→ **About this exercise**
In the listing below, pick out lines with "Pbcn".

→ **Exercise material**
Relaxed crystal structures

BiPtO4 (R-3m), relaxed in r2SCAN+rVV10:
{"group": "R-3m", "cell": {"a": 3.715, "c": 18.142}, "sites": [["Bi", "3a", 0, 0, 0], ["Pt", "3b", 0, 0, 0.5], ["O", "6c", 0, 0, 0.1464], ["O", "6c", 0, 0, 0.3901]]}

BiPtO4 (C2/m), relaxed in r2SCAN+rVV10:
{"group": "C2/m", "cell": {"a": 10.941, "b": 6.33, "c": 4.597, "beta": 90.09}, "sites": [["Bi", "2b", 0, 0.5, 0], ["Bi", "2c", 0, 0, 0.5], ["Pt", "4e", 0.25, 0.25, 0], ["O", "4i", 0.1773, 0, 0.2169], ["O", "4i", 0.1791, 0.5, 0.2147], ["O", "8j", -0.0963, 0.2635, 0.2373]]}

BiPtO4 (C2/c), relaxed in r2SCAN+rVV10:
{"group": "C2/c", "cell": {"a": 11.79, "b": 4.832, "c": 5.317, "beta": 106.44}, "sites": [["Pt", "4c", 0.25, 0.25, 0], ["Bi", "4e", 0, 0.2487, 0.25], ["O", "8f", 0.1809, 0.0542, 0.6619], ["O", "8f", 0.0943, 0.4074, -0.0316]]}

BiPtO4 (R-3), relaxed in r2SCAN+rVV10:
{"group": "R-3", "cell": {"a": 13.401, "c": 16.588}, "sites": [["Bi", "3a", 0, 0, 0], ["Bi", "6c", 0, 0, 0.3776], ["Bi", "9e", 0.5, 0, 0], ["Bi", "18f", 0.0523, 0.1716, 0.7998], ["Pt", "18f", 0.0489, 0.6024, 0.6956], ["Pt", "18f", 0.054, 0.6055, 0.1956], ["O", "3b", 0, 0, 0.5], ["O", "6c", 0, 0, 0.1414], ["O", "9d", 0.5, 0, 0.5], ["O", "18f", 0.0041, 0.3122, 0.732], ["O", "18f", 0.0042, 0.3648, 0.908], ["O", "18f", 0.0602, 0.1442, 0.2817], ["O", "18f", 0.0746, 0.2003, 0.9645], ["O", "18f", 0.0854, 0.2177, 0.454], ["O", "18f", 0.0945, 0.5512, 0.7952], ["O", "18f", 0.0974, 0.5495, 0.2952]]}

BiPtO4 (P2/c), relaxed in r2SCAN+rVV10:
{"group": "P2/c", "cell": {"a": 4.931, "b": 5.647, "c": 5.472, "beta": 96.16}, "sites": [["Pt", "2e", 0, 0.1463, 0.25], ["Bi", "2f", 0.5, 0.6874, 0.25], ["O", "4g", 0.2202, 0.0914, 0.9624], ["O", "4g", 0.2502, 0.3928, 0.405]]}

BiPtO4 (P2), relaxed in r2SCAN+rVV10:
{"group": "P2", "cell": {"a": 7.39, "b": 7.165, "c": 10.253, "beta": 88.65}, "sites": [["Bi", "1a", 0, 0, 0], ["Pt", "1c", 0.5, -0.0062, 0], ["Pt", "1d", 0.5, 0.5099, 0.5], ["Pt", "1b", 0, 0.5104, 0.5], ["Pt", "2e", 0.2559, 0.2568, 0.2534], ["Pt", "2e", 0.2541, 0.7526, 0.2541], ["Bi", "1b", 0, 0.0343, 0.5], ["Bi", "1d", 0.5, 0.0408, 0.5], ["Bi", "1c", 0.5, 0.471, 0], ["Bi", "1a", 0, 0.4785, 0], ["Bi", "2e", 0.2528, 0.7442, 0.7432], ["O", "2e", 0.2319, -0.0032, 0.6094], ["O", "2e", 0.2727, 0.5063, 0.8901], ["O", "2e", 0.2599, -0.0196, -0.0833], ["O", "2e", 0.2463, 0.0064, 0.3356], ["O", "2e", 0.0622, 0.2226, 0.124], ["O", "2e", 0.0449, 0.7844, 0.1373], ["O", "2e", 0.4508, 0.2099, 0.1198], ["O", "2e", 0.455, 0.784, 0.1229], ["O", "2e", 0.7527, 0.5145, 0.4221], ["O", "2e", 0.736, 0.5035, 0.8299], ["O", "2e", 0.5401, 0.7173, 0.6261], ["O", "2e", 0.544, 0.3, 0.6232], ["O", "2e", 0.9516, 0.7214, 0.6193], ["O", "2e", 0.9464, 0.2977, 0.619]]}

BiPtO4 (P-1), relaxed in r2SCAN+rVV10:
{"group": "P-1", "cell": {"a": 7.109, "b": 7.415, "c": 10.278, "alpha": 88.76, "beta": 88.01, "gamma": 89.99}, "sites": [["Bi", "1a", 0, 0, 0], ["Bi", "1b", 0, 0, 0.5], ["Bi", "1c", 0, 0.5, 0], ["Bi", "1f", 0.5, 0, 0.5], ["Bi", "1h", 0.5, 0.5, 0.5], ["Bi", "2i", 0.2611, 0.2515, 0.2439], ["Pt", "1d", 0.5, 0, 0], ["Pt", "1e", 0.5, 0.5, 0], ["Pt", "1g", 0, 0.5, 0.5], ["Pt", "2i", 0.2507, 0.2565, 0.754], ["Pt", "2i", 0.2532, 0.7451, 0.2464], ["O", "2i", 0.0043, 0.7517, 0.1632], ["O", "2i", 0.0127, 0.2338, 0.1102], ["O", "2i", 0.0126, 0.2602, 0.4162], ["O", "2i", 0.2148, 0.4502, 0.6172], ["O", "2i", 0.2157, 0.5448, 0.3761], ["O", "2i", 0.2171, 0.059, 0.6267], ["O", "2i", 0.2247, 0.9503, 0.3658], ["O", "2i", 0.2863, 0.0547, 0.8834], ["O", "2i", 0.2861, 0.9513, 0.1214], ["O", "2i", 0.2886, 0.5389, 0.1271], ["O", "2i", 0.2906, 0.456, 0.8782], ["O", "2i", 0.4957, 0.2473, 0.0777], ["O", "2i", 0.4961, 0.2718, 0.3898], ["O", "2i", 0.4979, 0.736, 0.3307]]}

BiPtO4 (P2/m), relaxed in r2SCAN+rVV10:
{"group": "P2/m", "cell": {"a": 7.248, "b": 7.282, "c": 10.269, "beta": 90.14}, "sites": [["Bi", "1a", 0, 0, 0], ["Bi", "1e", 0.5, 0.5, 0], ["Bi", "1f", 0, 0.5, 0.5], ["Bi", "4o", 0.2868, 0.2465, 0.7432], ["Pt", "1b", 0, 0.5, 0], ["Pt", "1c", 0, 0, 0.5], ["Pt", "1g", 0.5, 0, 0.5], ["Pt", "4o", 0.2351, 0.2476, 0.2532], ["O", "2m", 0.2278, 0, 0.8711], ["O", "2m", 0.232, 0, 0.1713], ["O", "2m", 0.2526, 0, 0.5808], ["O", "2n", 0.2294, 0.5, 0.3331], ["O", "2n", 0.232, 0.5, 0.622], ["O", "2n", 0.2417, 0.5, 0.9106], ["O", "4o", 0.0315, 0.2098, 0.3779], ["O", "4o", 0.0376, 0.2891, 0.1221], ["O", "4o", 0.4446, 0.2026, 0.3761], ["O", "4o", 0.4455, 0.2916, 0.1344]]}

BiPtO4 (C2), relaxed in r2SCAN+rVV10:
{"group": "C2", "cell": {"a": 12.838, "b": 7.146, "c": 12.464, "beta": 108.47}, "sites": [["Bi", "2a", 0, 0, 0], ["Bi", "2a", 0, 0.4784, 0], ["Bi", "2b", 0, 0.426, 0.5], ["Bi", "4c", 0.0011, 0.733, 0.2572], ["Bi", "4c", 0.2479, 0.4725, 0.7505], ["Pt", "2b", 0, 0.9624, 0.5], ["Pt", "4c", 0.248, 0.9735, 0.7473], ["Pt", "4c", 0.249, 0.7272, 0.0003], ["Pt", "4c", 0.2497, 0.7168, 0.5015], ["O", "4c", 0.078, 0.479, 0.6883], ["O", "4c", 0.0825, 0.9692, 0.1915], ["O", "4c", 0.0858, 0.961, 0.6654], ["O", "4c", 0.0874, 0.6988, 0.9529], ["O", "4c", 0.0869, 0.7578, 0.4596], ["O", "4c", 0.0877, 0.1705, 0.4625], ["O", "4c", 0.09, 0.2563, 0.9633], ["O", "4c", 0.0913, 0.496, 0.1717], ["O", "4c", 0.209, 0.4657, 0.5422], ["O", "4c", 0.2127, 0.7629, 0.8335], ["O", "4c", 0.2146, 0.6852, 0.3361], ["O", "4c", 0.216, 0.1903, 0.8331], ["O", "4c", 0.2161, 0.9779, 0.0484], ["O", "4c", 0.2175, 0.2534, 0.3338]]}

BiPtO4 (P2), relaxed in r2SCAN+rVV10:
{"group": "P2", "cell": {"a": 9.352, "b": 9.41, "c": 9.336, "beta": 90.4}, "sites": [["Bi", "2e", 0.1387, 0.13, 0.1172], ["Bi", "2e", 0.1265, 0.8718, 0.8538], ["Bi", "2e", 0.3702, 0.3394, 0.3729], ["Bi", "2e", 0.3684, 0.6006, 0.6357], ["Bi", "2e", 0.7478, 0.7392, 0.7526], ["Bi", "1b", 0, 0.156, 0.5], ["Pt", "1b", 0, 0.825, 0.5], ["Pt", "2e", 0.1595, 0.4879, -0.0026], ["Pt", "2e", 0.5025, -0.0091, 0.1588], ["Pt", "2e", 0.344, -0.0172, 0.5026], ["Pt", "1c", 0.5, 0.3276, 0], ["Pt", "1c", 0.5, 0.6455, 0], ["Pt", "2e", 0.0002, 0.4879, 0.3382], ["O", "2e", 0.3575, -0.0069, 0.0011], ["O", "1a", 0, 0.3454, 0], ["O", "1a", 0, 0.6263, 0], ["O", "2e", -0.0059, -0.0248, 0.3541], ["O", "2e", 0.1404, 0.4807, 0.5014], ["O", "1d", 0.5, 0.1266, 0.5], ["O", "1d", 0.5, 0.8394, 0.5], ["O", "2e", 0.5008, 0.4887, 0.1418], ["O", "2e", 0.8908, 0.8838, 0.8965], ["O", "2e", 0.9038, 0.0929, 0.1061], ["O", "2e", 0.6074, 0.5882, 0.6057], ["O", "2e", 0.6004, 0.3787, 0.3988], ["O", "2e", 0.337, -0.0228, 0.2907], ["O", "2e", 0.3336, -0.0207, 0.7099], ["O", "2e", 0.2917, 0.3253, 0.0049], ["O", "2e", 0.29, 0.6548, 0.0072], ["O", "2e", 0.0095, 0.2824, 0.3188], ["O", "2e", -0.0065, 0.6962, 0.6671], ["O", "2e", 0.1668, 0.4993, 0.2085], ["O", "2e", 0.1646, 0.4952, 0.7905], ["O", "2e", 0.2225, 0.1513, 0.4859], ["O", "2e", 0.2108, 0.8168, 0.4904], ["O", "2e", 0.4966, 0.1971, 0.1653], ["O", "2e", 0.507, 0.7786, 0.8342]]}

BiPtO4 (P1), relaxed in r2SCAN+rVV10:
{"group": "P1", "cell": {"a": 9.388, "b": 9.413, "c": 9.441, "alpha": 89.96, "beta": 89.89, "gamma": 90.54}, "sites": [["Bi", "1a", 0.87, 0.13, 0.87], ["Bi", "1a", 0.1326, 0.8731, 0.8695], ["Bi", "1a", 0.8751, 0.8725, 0.134], ["Bi", "1a", 0.3696, 0.3704, 0.3398], ["Bi", "1a", 0.6317, 0.3732, 0.5991], ["Bi", "1a", 0.375, 0.6323, 0.6007], ["Bi", "1a", 0.7403, 0.7393, 0.7343], ["Bi", "1a", 0.238, 0.7349, 0.2376], ["Bi", "1a", 0.7461, 0.2492, 0.2344], ["Bi", "1a", 0.2393, 0.2392, 0.7381], ["Bi", "1a", 0.4833, -0.0104, 0.143], ["Pt", "1a", 0.4911, -0.0097, 0.8204], ["Pt", "1a", -0.0103, 0.1469, 0.4838], ["Pt", "1a", -0.0121, 0.8302, 0.4893], ["Pt", "1a", 0.1455, 0.486, -0.0172], ["Pt", "1a", 0.8302, 0.4922, -0.0154], ["Pt", "1a", 0.3281, -0.0097, 0.487], ["Pt", "1a", 0.6482, -0.0128, 0.4872], ["Pt", "1a", 0.4876, 0.3331, -0.0208], ["Pt", "1a", 0.4884, 0.6436, -0.016], ["Pt", "1a", -0.0136, 0.4888, 0.3292], ["Pt", "1a", -0.0091, 0.4897, 0.6445], ["O", "1a", 0.343, -0.01, 0.9665], ["O", "1a", 0.6316, -0.0109, 0.9737], ["O", "1a", -0.0184, 0.3494, -0.022], ["O", "1a", -0.0094, 0.6286, -0.0178], ["O", "1a", -0.0148, -0.0168, 0.3472], ["O", "1a", -0.0109, -0.0108, 0.6247], ["O", "1a", 0.1278, 0.4893, 0.4859], ["O", "1a", 0.849, 0.4867, 0.4914], ["O", "1a", 0.4893, 0.1272, 0.4831], ["O", "1a", 0.4826, 0.8494, 0.4893], ["O", "1a", 0.4842, 0.4841, 0.1213], ["O", "1a", 0.4899, 0.4891, 0.8393], ["O", "1a", 0.8953, 0.8939, 0.893], ["O", "1a", 0.1021, 0.8715, 0.0956], ["O", "1a", 0.8716, 0.0992, 0.0959], ["O", "1a", 0.0977, 0.1007, 0.865], ["O", "1a", 0.6019, 0.6013, 0.6017], ["O", "1a", 0.3715, 0.5976, 0.3745], ["O", "1a", 0.5985, 0.3733, 0.374], ["O", "1a", 0.3946, 0.3944, 0.5774], ["O", "1a", 0.3105, 0.974, 0.2807], ["O", "1a", 0.6591, 0.9821, 0.6933], ["O", "1a", 0.3234, 0.0006, 0.6923], ["O", "1a", 0.6616, 0.0028, 0.2788], ["O", "1a", 0.2792, 0.3227, 0.9709], ["O", "1a", 0.6973, 0.3264, -0.0058], ["O", "1a", 0.2791, 0.6503, -0.0059], ["O", "1a", 0.6985, 0.6576, 0.9767], ["O", "1a", 0.9787, 0.2811, 0.3212], ["O", "1a", -0.0008, 0.2802, 0.6488], ["O", "1a", 0.9829, 0.6991, 0.6553], ["O", "1a", -0.0013, 0.6979, 0.3237], ["O", "1a", 0.1499, 0.4984, 0.193], ["O", "1a", 0.8232, 0.5009, 0.7762], ["O", "1a", 0.1579, 0.4811, 0.7747], ["O", "1a", 0.8246, 0.481, 0.1929], ["O", "1a", 0.1993, 0.1574, 0.4935], ["O", "1a", 0.7806, 0.1536, 0.4761], ["O", "1a", 0.1969, 0.8228, 0.4793], ["O", "1a", 0.7798, 0.8233, 0.4987], ["O", "1a", 0.4993, 0.2114, 0.1519], ["O", "1a", 0.4834, 0.2005, 0.8121], ["O", "1a", 0.4991, 0.7797, 0.8184], ["O", "1a", 0.4713, 0.7674, 0.1527]]}

BiPtO4 (Pna21), relaxed in r2SCAN+rVV10:
{"group": "Pna2_1", "cell": {"a": 5.437, "b": 4.699, "c": 11.605}, "sites": [["Bi", "4a", 0.4671, 0.499, 0.006], ["Pt", "4a", 0.3581, -0.0035, 0.251], ["O", "4a", 0.3204, 0.1368, 0.0933], ["O", "4a", 0.1606, 0.6838, 0.1879], ["O", "4a", 0.0527, 0.1766, 0.3086], ["O", "4a", 0.3695, 0.8529, 0.4106]]}

BiPtO4 (Pbcn), relaxed in r2SCAN+rVV10:
{"group": "Pbcn", "cell": {"a": 4.887, "b": 12.36, "c": 5.237}, "sites": [["Bi", "4c", 0, 0.1708, 0.25], ["Pt", "4c", 0, 0.4357, 0.25], ["O", "8d", 0.2221, 0.318, 0.1001], ["O", "8d", 0.2211, 0.4523, 0.5648]]}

→ **Exercise solution**
BiPtO4 (Pbcn), relaxed in r2SCAN+rVV10:
{"group": "Pbcn", "cell": {"a": 4.887, "b": 12.36, "c": 5.237}, "sites": [["Bi", "4c", 0, 0.1708, 0.25], ["Pt", "4c", 0, 0.4357, 0.25], ["O", "8d", 0.2221, 0.318, 0.1001], ["O", "8d", 0.2211, 0.4523, 0.5648]]}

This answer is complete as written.